▶ [EXERCISE GOAL] From the data below, set down exactly the lines between the one holding "According to r2SCAN+D3(BJ), an atomically thin sheet of Te2As2S" and the one holding "At the TASK", inclusive, and no others.

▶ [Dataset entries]
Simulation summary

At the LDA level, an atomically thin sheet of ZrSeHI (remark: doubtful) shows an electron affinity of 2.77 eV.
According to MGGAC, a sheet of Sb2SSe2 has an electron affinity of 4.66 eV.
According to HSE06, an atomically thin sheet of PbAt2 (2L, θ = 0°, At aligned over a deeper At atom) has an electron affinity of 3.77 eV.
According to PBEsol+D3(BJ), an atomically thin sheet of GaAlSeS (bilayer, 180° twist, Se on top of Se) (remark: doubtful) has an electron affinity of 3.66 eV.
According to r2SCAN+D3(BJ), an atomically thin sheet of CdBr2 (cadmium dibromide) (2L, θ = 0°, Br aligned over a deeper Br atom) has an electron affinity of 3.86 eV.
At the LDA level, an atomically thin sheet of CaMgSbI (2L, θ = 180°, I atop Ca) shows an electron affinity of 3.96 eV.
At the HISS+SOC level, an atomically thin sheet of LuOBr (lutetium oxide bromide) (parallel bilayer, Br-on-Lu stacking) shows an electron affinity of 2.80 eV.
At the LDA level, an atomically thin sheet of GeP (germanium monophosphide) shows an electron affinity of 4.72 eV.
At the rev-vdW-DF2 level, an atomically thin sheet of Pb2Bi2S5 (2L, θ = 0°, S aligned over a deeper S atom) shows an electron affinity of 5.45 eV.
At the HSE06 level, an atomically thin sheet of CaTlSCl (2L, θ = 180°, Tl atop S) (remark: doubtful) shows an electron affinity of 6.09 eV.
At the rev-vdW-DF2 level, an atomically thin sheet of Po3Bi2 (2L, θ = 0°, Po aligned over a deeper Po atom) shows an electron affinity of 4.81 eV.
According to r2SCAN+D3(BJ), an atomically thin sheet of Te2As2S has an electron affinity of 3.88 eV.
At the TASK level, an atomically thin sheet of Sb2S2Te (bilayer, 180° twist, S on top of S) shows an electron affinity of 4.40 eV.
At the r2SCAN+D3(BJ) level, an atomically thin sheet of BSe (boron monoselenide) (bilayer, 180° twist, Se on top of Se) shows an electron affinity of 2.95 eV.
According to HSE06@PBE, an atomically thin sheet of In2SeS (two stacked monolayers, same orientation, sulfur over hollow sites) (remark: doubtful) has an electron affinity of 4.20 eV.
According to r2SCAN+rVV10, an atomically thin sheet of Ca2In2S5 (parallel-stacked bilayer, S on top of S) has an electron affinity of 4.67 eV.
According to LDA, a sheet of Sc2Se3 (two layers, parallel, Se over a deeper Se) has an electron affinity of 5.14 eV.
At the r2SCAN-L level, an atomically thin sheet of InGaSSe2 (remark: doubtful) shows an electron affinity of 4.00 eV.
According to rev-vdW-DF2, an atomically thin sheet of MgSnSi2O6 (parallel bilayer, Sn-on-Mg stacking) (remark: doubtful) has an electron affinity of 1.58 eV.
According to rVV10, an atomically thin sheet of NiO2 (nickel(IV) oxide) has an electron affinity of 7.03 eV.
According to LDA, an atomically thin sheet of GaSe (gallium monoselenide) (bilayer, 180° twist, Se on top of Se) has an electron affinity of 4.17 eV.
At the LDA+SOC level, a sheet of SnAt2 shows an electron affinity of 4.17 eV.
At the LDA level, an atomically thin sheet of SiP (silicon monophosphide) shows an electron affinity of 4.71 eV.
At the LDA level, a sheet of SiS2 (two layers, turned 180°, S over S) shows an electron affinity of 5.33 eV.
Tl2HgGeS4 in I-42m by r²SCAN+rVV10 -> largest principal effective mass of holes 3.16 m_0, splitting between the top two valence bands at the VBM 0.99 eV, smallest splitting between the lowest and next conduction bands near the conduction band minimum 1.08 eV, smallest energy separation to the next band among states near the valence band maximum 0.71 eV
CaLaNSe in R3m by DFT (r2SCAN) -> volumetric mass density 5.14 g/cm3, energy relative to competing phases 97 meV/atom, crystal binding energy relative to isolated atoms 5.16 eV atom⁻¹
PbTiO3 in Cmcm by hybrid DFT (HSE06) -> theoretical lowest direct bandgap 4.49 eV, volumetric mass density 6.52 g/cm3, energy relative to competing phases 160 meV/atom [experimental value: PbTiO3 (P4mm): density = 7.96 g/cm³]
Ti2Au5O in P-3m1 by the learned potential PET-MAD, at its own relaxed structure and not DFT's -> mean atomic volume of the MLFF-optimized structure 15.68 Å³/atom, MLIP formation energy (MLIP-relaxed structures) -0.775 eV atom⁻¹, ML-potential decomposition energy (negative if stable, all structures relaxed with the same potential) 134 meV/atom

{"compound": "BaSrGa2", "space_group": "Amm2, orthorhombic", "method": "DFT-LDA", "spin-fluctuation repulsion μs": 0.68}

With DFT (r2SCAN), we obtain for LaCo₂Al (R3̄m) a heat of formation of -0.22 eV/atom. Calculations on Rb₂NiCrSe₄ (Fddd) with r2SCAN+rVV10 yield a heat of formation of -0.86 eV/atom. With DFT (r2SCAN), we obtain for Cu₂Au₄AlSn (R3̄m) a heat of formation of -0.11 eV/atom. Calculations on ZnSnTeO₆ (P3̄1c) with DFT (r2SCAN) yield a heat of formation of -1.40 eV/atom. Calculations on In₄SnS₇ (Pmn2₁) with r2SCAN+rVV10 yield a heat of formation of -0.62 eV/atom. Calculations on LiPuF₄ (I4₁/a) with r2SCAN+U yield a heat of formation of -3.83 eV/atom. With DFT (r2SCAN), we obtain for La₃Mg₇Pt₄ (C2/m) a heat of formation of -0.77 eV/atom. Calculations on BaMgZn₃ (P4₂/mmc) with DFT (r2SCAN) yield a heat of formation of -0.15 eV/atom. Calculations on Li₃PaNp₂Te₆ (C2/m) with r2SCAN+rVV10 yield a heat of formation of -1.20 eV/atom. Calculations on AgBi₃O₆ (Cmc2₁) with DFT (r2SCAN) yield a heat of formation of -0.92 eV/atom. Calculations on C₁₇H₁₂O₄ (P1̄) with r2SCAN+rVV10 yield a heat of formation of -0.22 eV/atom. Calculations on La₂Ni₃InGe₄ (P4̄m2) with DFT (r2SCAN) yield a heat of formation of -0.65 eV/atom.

▶ [RESPONSE]
According to r2SCAN+D3(BJ), an atomically thin sheet of Te2As2S has an electron affinity of 3.88 eV.
At the TASK level, an atomically thin sheet of Sb2S2Te (bilayer, 180° twist, S on top of S) shows an electron affinity of 4.40 eV.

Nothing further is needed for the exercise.